• **Exercise**
Nothing before the line containing "Li2HfBr6, relaxed in LDA" should appear; please restate that line and every later line word for word through the end of the listing.
(Given data Opens)
Relaxed structures: Li2HfBr6

In Li2HfBr6, every Br atom was replaced by Cl or I. Each began in the structure of Li2HfBr6, and the atoms and the lattice relaxed within its symmetry.

Li2HfBr6 (P-31m), relaxed in rVV10 (our DFT code):
{"group": "P-31m", "cell": {"a": 6.68, "c": 6.218}, "sites": [["Br", "6k", 0, 0.3238, 0.2458], ["Hf", "1a", 0, 0, 0], ["Li", "2c", "1/3", "2/3", 0]]}

Li2HfBr6 (P-31m), relaxed in LDA (Quantum ESPRESSO):
{"group": "P-31m", "cell": {"a": 6.468, "c": 6.058}, "sites": [["Br", "6k", 0, 0.3261, 0.2474], ["Hf", "1a", 0, 0, 0], ["Li", "2c", "1/3", "2/3", 0]]}

Li2HfBr6 (P-31m), relaxed in r2SCAN+rVV10 (VASP):
{"group": "P-31m", "cell": {"a": 6.616, "c": 6.245}, "sites": [["Br", "6k", 0, 0.3221, 0.241], ["Hf", "1a", 0, 0, 0], ["Li", "2c", "1/3", "2/3", 0]]}

Li2HfCl6 (P-31m), relaxed in HSE06+D3 (VASP):
{"group": "P-31m", "cell": {"a": 6.311, "c": 6.032}, "sites": [["Cl", "6k", 0, 0.3194, 0.2292], ["Hf", "1a", 0, 0, 0], ["Li", "2c", "1/3", "2/3", 0]]}

Li2HfCl6 (P-31m), relaxed in rVV10 (our DFT code):
{"group": "P-31m", "cell": {"a": 6.323, "c": 5.816}, "sites": [["Cl", "6k", 0, 0.3237, 0.2412], ["Hf", "1a", 0, 0, 0], ["Li", "2c", "1/3", "2/3", 0]]}

Li2HfCl6 (P-31m), relaxed in r2SCAN+D3(BJ) (our DFT code):
{"group": "P-31m", "cell": {"a": 6.284, "c": 5.864}, "sites": [["Cl", "6k", 0, 0.322, 0.2368], ["Hf", "1a", 0, 0, 0], ["Li", "2c", "1/3", "2/3", 0]]}

Li2HfCl6 (P-31m), relaxed in LDA (SIESTA):
{"group": "P-31m", "cell": {"a": 6.126, "c": 5.609}, "sites": [["Cl", "6k", 0, 0.3247, 0.2475], ["Hf", "1a", 0, 0, 0], ["Li", "2c", "1/3", "2/3", 0]]}

Li2HfI6 (P-31m), relaxed in rVV10 (our DFT code):
{"group": "P-31m", "cell": {"a": 7.225, "c": 6.768}, "sites": [["Hf", "1a", 0, 0, 0], ["I", "6k", 0, 0.3241, 0.249], ["Li", "2c", "1/3", "2/3", 0]]}

Li2HfI6 (P-31m), relaxed in r2SCAN+D3(BJ) (our DFT code):
{"group": "P-31m", "cell": {"a": 7.196, "c": 6.853}, "sites": [["Hf", "1a", 0, 0, 0], ["I", "6k", 0, 0.3217, 0.2427], ["Li", "2c", "1/3", "2/3", 0]]}

Li2HfI6 (P-31m), relaxed in LDA (Quantum ESPRESSO):
{"group": "P-31m", "cell": {"a": 6.995, "c": 6.582}, "sites": [["Hf", "1a", 0, 0, 0], ["I", "6k", 0, 0.3262, 0.2506], ["Li", "2c", "1/3", "2/3", 0]]}

Li2HfI6 (P-31m), relaxed in r2SCAN+rVV10 (VASP):
{"group": "P-31m", "cell": {"a": 7.178, "c": 6.827}, "sites": [["Hf", "1a", 0, 0, 0], ["I", "6k", 0, 0.322, 0.2434], ["Li", "2c", "1/3", "2/3", 0]]}

Li2HfCl6 (P-31m), held on the lattice of Li2HfBr6, relaxed in HSE06+D3 (VASP):
{"group": "P-31m", "cell": {"a": 6.666, "c": 6.451}, "sites": [["Cl", "6k", 0, 0.3083, 0.2096], ["Hf", "1a", 0, 0, 0], ["Li", "2c", "1/3", "2/3", 0]]}

Li2HfCl6 (P-31m), held on the lattice of Li2HfBr6, relaxed in rVV10 (our DFT code):
{"group": "P-31m", "cell": {"a": 6.68, "c": 6.218}, "sites": [["Cl", "6k", 0, 0.3125, 0.2207], ["Hf", "1a", 0, 0, 0], ["Li", "2c", "1/3", "2/3", 0]]}

Li2HfCl6 (P-31m), held on the lattice of Li2HfBr6, relaxed in r2SCAN+D3(BJ) (our DFT code):
{"group": "P-31m", "cell": {"a": 6.636, "c": 6.269}, "sites": [["Cl", "6k", 0, 0.3109, 0.2167], ["Hf", "1a", 0, 0, 0], ["Li", "2c", "1/3", "2/3", 0]]}

Li2HfCl6 (P-31m), held on the lattice of Li2HfBr6, relaxed in LDA (SIESTA):
{"group": "P-31m", "cell": {"a": 6.457, "c": 6.005}, "sites": [["Cl", "6k", 0, 0.3138, 0.2262], ["Hf", "1a", 0, 0, 0], ["Li", "2c", "1/3", "2/3", 0]]}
(Given data Closes)
• **Output for this task**
Li2HfCl6 (P-31m), held on the lattice of Li2HfBr6, relaxed in LDA (SIESTA):
{"group": "P-31m", "cell": {"a": 6.457, "c": 6.005}, "sites": [["Cl", "6k", 0, 0.3138, 0.2262], ["Hf", "1a", 0, 0, 0], ["Li", "2c", "1/3", "2/3", 0]]}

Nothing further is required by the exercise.